From the records below, set down exactly the lines starting with the line that contains "Ta₂O₅ [No. 2], substitutional" and going on through the line that contains "CdSnAs₂ [No. 122], As". Nothing else is wanted.

"""

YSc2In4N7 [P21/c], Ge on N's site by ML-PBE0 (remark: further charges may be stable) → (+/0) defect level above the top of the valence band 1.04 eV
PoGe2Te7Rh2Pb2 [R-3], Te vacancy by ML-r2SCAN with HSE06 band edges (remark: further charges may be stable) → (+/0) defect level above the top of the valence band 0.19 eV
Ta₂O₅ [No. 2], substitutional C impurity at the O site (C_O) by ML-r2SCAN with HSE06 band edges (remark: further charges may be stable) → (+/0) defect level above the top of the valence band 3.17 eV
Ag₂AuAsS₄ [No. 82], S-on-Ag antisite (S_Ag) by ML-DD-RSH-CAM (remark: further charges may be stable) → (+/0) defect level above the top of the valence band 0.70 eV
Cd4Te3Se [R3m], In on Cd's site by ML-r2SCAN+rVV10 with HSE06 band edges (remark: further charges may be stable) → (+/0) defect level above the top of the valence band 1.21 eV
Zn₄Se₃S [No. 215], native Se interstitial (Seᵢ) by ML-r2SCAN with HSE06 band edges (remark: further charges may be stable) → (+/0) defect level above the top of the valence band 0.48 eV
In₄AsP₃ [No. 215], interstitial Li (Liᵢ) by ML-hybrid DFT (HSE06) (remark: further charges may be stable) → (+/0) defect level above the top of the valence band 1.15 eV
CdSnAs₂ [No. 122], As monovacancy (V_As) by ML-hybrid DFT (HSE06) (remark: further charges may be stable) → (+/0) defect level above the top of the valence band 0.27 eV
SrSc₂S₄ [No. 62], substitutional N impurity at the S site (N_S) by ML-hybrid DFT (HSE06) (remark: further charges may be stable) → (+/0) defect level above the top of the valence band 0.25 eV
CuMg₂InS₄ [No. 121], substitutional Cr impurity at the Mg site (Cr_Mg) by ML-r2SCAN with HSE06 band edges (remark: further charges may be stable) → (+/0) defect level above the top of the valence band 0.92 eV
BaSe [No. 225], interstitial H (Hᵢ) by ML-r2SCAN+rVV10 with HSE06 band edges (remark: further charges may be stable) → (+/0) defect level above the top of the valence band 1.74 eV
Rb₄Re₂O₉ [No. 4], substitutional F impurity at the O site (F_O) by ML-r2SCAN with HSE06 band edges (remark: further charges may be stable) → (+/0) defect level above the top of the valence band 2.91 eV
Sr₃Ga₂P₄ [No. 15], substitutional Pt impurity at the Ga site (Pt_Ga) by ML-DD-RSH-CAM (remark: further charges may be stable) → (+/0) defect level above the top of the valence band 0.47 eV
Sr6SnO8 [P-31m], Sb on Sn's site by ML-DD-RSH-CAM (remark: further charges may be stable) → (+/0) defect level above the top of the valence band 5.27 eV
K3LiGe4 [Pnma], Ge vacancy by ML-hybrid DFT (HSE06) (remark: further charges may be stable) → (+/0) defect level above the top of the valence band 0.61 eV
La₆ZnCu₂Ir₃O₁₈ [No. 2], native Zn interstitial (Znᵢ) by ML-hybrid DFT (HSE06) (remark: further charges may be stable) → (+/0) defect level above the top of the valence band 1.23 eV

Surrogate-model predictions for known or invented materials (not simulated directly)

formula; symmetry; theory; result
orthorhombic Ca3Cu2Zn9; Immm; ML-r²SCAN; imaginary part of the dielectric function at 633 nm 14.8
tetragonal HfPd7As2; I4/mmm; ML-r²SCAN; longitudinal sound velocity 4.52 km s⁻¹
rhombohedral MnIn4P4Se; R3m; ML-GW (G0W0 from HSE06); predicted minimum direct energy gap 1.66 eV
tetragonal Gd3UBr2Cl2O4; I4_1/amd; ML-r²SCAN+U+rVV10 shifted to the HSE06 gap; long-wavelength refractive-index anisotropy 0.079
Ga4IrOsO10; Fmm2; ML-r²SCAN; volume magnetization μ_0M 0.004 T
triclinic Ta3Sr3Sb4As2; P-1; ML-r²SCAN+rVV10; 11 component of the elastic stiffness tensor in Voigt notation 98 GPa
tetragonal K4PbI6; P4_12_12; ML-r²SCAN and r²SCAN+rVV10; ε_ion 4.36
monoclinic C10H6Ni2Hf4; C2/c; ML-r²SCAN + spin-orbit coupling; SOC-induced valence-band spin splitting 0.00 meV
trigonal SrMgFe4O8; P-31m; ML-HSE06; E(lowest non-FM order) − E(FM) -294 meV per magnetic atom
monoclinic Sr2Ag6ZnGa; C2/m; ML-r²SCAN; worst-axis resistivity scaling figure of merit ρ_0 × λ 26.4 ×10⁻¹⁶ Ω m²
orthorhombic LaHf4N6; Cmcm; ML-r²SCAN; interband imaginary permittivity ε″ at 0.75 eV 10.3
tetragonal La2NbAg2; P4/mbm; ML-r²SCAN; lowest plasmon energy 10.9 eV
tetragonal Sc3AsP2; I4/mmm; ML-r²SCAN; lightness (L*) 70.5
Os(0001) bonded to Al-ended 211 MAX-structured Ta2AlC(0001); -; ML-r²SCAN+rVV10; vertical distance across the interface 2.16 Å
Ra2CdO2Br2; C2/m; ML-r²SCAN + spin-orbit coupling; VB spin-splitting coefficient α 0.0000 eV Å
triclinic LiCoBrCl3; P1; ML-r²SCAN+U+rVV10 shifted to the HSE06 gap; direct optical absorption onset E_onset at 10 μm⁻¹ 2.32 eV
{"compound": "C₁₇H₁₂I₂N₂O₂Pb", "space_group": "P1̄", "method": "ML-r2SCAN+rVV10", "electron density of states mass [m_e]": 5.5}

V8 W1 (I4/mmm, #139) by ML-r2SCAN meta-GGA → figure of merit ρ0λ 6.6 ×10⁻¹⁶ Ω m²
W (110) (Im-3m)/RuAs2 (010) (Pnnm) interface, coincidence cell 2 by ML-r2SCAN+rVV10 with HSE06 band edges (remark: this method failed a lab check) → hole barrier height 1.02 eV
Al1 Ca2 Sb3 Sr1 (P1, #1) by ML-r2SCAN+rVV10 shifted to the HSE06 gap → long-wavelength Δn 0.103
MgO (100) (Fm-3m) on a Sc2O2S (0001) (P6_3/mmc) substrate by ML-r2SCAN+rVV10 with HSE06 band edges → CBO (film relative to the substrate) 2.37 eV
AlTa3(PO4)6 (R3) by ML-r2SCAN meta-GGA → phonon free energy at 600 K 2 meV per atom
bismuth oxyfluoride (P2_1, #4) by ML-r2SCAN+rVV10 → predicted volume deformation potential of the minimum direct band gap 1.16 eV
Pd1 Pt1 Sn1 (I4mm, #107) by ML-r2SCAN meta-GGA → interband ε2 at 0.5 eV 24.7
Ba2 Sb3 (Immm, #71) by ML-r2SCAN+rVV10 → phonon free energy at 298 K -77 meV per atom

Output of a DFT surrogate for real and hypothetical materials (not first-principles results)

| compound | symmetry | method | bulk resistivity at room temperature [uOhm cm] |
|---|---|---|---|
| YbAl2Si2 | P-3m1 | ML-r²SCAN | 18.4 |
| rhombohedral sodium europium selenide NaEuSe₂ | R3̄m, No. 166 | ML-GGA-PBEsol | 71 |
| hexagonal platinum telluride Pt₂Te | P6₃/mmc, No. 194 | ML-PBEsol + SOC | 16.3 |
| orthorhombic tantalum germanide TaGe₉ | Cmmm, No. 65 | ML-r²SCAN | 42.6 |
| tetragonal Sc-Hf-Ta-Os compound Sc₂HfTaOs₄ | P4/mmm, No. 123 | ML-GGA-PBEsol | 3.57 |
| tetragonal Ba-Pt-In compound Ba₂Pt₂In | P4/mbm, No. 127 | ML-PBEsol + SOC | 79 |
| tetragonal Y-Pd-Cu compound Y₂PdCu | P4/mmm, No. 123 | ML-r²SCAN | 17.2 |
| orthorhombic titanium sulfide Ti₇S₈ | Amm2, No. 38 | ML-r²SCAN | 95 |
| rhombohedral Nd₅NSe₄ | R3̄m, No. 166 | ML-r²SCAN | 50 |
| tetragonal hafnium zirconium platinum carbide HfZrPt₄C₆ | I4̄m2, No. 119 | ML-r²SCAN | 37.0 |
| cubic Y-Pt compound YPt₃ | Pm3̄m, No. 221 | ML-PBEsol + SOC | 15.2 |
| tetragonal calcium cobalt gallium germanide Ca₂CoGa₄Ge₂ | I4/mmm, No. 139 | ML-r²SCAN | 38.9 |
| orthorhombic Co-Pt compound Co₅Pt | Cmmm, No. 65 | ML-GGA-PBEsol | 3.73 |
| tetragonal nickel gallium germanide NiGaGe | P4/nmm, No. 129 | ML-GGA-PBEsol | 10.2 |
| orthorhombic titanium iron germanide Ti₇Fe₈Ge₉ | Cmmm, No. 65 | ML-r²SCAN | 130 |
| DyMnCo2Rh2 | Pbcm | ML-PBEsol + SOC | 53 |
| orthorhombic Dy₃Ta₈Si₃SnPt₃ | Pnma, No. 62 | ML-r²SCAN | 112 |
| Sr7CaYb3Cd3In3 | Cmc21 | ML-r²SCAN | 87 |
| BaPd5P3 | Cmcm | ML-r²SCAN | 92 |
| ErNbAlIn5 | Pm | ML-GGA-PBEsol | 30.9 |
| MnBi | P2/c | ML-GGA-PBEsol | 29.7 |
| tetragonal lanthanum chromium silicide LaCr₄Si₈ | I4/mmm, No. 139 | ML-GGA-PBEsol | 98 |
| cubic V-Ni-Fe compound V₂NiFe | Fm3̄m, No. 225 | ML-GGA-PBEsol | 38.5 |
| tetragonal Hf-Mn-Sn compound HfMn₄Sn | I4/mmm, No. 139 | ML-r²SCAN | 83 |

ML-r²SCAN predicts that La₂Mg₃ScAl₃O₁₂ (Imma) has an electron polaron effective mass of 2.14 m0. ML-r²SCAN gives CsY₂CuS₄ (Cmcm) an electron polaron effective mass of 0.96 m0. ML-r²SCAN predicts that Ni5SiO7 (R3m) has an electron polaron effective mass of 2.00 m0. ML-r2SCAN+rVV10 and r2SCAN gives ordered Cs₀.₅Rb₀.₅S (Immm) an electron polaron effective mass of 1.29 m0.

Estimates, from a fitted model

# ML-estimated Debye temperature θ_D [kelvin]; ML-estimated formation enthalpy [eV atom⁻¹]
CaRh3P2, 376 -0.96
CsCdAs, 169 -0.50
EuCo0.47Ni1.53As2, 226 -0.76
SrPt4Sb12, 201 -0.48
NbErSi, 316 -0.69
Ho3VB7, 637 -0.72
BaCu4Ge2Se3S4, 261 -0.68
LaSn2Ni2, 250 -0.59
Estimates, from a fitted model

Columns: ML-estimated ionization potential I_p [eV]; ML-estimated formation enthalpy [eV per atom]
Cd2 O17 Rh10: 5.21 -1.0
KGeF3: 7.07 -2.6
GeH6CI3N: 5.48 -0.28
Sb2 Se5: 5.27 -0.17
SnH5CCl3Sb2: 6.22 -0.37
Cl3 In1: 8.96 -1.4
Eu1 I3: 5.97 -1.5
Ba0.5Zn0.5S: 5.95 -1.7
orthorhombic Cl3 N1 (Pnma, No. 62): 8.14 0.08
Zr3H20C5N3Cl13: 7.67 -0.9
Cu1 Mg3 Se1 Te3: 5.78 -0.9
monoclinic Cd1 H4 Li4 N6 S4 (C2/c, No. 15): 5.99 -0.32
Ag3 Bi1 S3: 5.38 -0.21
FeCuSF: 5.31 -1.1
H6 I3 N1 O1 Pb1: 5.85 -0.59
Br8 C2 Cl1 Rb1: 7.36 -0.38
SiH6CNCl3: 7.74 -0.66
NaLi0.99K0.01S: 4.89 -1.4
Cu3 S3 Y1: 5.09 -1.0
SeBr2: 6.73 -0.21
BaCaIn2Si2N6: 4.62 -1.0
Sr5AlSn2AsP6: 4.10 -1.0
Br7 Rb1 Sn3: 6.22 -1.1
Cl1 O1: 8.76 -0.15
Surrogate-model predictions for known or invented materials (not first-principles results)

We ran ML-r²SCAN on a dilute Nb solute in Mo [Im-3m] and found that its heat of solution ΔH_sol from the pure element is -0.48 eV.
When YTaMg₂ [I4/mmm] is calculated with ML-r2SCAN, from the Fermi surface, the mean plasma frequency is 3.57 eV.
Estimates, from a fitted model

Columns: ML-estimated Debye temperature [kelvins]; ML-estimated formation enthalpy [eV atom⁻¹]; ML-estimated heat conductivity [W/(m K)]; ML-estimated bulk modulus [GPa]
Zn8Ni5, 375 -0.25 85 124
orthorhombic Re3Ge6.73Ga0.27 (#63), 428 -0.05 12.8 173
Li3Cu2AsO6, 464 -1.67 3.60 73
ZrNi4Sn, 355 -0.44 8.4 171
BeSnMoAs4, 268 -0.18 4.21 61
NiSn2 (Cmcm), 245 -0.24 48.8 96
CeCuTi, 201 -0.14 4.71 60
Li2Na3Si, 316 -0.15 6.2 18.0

"""

Response ::
Ta₂O₅ [No. 2], substitutional C impurity at the O site (C_O) by ML-r2SCAN with HSE06 band edges (remark: further charges may be stable) → (+/0) defect level above the top of the valence band 3.17 eV
Ag₂AuAsS₄ [No. 82], S-on-Ag antisite (S_Ag) by ML-DD-RSH-CAM (remark: further charges may be stable) → (+/0) defect level above the top of the valence band 0.70 eV
Cd4Te3Se [R3m], In on Cd's site by ML-r2SCAN+rVV10 with HSE06 band edges (remark: further charges may be stable) → (+/0) defect level above the top of the valence band 1.21 eV
Zn₄Se₃S [No. 215], native Se interstitial (Seᵢ) by ML-r2SCAN with HSE06 band edges (remark: further charges may be stable) → (+/0) defect level above the top of the valence band 0.48 eV
In₄AsP₃ [No. 215], interstitial Li (Liᵢ) by ML-hybrid DFT (HSE06) (remark: further charges may be stable) → (+/0) defect level above the top of the valence band 1.15 eV
CdSnAs₂ [No. 122], As monovacancy (V_As) by ML-hybrid DFT (HSE06) (remark: further charges may be stable) → (+/0) defect level above the top of the valence band 0.27 eV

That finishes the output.